ASSIGNMENT -
Pull out of the data below the stretch of lines bounded by the one containing "Simulation summary" and the one containing "RbScF₄ (Cmc2₁); r2SCAN;", both bounds included, unchanged.

START PROVIDED DATA

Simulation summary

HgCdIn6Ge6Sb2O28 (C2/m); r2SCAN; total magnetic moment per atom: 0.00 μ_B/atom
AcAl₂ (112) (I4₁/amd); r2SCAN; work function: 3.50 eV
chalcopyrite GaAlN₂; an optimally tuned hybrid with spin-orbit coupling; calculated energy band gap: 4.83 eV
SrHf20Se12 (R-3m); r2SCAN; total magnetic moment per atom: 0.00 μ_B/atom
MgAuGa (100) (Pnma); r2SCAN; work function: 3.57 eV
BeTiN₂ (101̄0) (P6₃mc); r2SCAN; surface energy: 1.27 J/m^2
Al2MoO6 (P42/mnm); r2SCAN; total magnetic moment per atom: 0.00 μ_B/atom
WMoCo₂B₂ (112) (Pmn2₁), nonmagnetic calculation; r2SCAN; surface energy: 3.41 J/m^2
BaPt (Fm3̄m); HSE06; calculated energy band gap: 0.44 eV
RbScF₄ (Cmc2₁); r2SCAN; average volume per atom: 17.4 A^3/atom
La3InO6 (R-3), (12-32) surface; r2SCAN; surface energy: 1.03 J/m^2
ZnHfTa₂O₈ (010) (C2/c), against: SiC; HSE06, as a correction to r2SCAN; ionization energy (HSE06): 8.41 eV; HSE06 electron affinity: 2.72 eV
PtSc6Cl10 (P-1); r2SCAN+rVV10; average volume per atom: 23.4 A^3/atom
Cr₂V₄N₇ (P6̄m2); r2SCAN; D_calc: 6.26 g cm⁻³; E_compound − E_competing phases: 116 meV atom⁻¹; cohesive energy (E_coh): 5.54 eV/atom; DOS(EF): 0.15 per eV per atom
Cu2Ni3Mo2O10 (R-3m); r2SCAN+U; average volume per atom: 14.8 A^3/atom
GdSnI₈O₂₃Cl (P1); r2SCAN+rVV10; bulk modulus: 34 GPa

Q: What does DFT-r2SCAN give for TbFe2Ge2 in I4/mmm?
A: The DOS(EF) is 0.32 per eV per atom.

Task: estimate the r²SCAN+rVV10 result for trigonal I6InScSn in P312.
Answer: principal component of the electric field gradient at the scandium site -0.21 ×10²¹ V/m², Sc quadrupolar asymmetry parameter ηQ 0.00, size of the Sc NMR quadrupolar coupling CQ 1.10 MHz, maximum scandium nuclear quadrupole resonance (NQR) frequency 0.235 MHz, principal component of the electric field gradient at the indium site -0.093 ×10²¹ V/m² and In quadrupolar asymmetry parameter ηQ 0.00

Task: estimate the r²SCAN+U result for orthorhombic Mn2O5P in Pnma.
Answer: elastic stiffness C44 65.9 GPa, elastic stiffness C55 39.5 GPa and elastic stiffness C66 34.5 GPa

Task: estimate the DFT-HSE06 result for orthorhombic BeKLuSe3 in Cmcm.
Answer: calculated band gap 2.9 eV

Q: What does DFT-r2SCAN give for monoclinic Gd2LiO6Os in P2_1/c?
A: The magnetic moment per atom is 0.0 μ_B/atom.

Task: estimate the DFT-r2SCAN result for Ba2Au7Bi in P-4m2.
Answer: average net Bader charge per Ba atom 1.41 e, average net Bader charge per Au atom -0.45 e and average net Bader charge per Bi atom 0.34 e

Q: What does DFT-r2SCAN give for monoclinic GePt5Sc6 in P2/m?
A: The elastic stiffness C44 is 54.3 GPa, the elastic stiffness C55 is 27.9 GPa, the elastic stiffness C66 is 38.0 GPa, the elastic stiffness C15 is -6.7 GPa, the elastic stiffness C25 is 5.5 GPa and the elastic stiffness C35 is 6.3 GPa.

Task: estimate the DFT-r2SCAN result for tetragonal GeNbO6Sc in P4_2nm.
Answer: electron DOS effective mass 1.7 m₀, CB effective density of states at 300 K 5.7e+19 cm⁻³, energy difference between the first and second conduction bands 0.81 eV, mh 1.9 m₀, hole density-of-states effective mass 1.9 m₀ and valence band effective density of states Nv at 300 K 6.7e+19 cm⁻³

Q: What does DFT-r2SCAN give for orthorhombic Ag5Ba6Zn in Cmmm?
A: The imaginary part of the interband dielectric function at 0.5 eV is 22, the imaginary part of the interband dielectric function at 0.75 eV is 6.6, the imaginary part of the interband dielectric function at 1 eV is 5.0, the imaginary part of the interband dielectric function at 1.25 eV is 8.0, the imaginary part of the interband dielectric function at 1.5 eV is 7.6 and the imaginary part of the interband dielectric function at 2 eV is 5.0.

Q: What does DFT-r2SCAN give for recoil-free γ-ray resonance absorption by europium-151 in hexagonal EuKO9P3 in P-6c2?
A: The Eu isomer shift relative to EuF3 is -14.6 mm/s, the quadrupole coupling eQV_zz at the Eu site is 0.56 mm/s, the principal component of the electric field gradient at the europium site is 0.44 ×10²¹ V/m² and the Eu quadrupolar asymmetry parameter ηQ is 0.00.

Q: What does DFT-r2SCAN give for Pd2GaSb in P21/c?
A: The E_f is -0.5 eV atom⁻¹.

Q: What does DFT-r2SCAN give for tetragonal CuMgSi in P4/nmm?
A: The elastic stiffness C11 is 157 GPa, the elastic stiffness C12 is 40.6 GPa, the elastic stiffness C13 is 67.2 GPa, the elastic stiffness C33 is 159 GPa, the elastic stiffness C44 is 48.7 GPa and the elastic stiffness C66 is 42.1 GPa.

END PROVIDED DATA
START PROVIDED DATA

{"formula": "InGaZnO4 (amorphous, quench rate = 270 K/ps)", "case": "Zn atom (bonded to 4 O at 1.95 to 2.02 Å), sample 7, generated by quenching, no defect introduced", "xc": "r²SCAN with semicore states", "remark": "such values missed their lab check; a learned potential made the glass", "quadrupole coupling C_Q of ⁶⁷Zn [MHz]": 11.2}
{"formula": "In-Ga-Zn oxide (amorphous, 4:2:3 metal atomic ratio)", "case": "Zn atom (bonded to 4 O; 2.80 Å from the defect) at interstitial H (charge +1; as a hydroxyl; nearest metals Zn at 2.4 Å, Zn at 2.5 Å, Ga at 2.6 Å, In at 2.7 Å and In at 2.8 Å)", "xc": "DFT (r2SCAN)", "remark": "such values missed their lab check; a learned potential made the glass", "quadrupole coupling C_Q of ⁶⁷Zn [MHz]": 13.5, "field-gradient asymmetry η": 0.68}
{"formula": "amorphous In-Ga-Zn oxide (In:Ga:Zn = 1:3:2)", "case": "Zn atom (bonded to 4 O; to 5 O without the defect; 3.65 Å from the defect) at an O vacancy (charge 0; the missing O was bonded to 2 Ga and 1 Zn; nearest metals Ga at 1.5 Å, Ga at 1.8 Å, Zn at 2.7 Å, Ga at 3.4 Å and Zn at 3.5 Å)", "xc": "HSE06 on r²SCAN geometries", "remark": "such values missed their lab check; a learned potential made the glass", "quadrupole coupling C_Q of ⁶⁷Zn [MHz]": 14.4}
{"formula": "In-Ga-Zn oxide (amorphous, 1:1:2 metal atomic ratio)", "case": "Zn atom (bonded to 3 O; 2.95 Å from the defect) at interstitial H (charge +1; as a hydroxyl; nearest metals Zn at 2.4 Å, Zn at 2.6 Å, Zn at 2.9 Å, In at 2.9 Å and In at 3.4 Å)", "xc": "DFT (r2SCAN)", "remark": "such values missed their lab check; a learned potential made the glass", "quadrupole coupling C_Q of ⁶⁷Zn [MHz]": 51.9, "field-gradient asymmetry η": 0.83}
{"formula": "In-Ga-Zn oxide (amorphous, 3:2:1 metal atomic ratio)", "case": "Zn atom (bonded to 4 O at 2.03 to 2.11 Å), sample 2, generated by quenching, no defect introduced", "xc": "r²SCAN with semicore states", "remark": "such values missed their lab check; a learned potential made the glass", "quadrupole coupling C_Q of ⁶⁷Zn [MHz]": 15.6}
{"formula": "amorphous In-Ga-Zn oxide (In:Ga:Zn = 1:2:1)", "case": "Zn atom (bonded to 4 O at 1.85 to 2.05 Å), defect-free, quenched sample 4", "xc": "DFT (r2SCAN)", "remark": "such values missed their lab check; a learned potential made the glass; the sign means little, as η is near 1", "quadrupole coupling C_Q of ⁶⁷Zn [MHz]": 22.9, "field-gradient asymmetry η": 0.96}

END PROVIDED DATA

EXERCISE RESULT -
Simulation summary

HgCdIn6Ge6Sb2O28 (C2/m); r2SCAN; total magnetic moment per atom: 0.00 μ_B/atom
AcAl₂ (112) (I4₁/amd); r2SCAN; work function: 3.50 eV
chalcopyrite GaAlN₂; an optimally tuned hybrid with spin-orbit coupling; calculated energy band gap: 4.83 eV
SrHf20Se12 (R-3m); r2SCAN; total magnetic moment per atom: 0.00 μ_B/atom
MgAuGa (100) (Pnma); r2SCAN; work function: 3.57 eV
BeTiN₂ (101̄0) (P6₃mc); r2SCAN; surface energy: 1.27 J/m^2
Al2MoO6 (P42/mnm); r2SCAN; total magnetic moment per atom: 0.00 μ_B/atom
WMoCo₂B₂ (112) (Pmn2₁), nonmagnetic calculation; r2SCAN; surface energy: 3.41 J/m^2
BaPt (Fm3̄m); HSE06; calculated energy band gap: 0.44 eV
RbScF₄ (Cmc2₁); r2SCAN; average volume per atom: 17.4 A^3/atom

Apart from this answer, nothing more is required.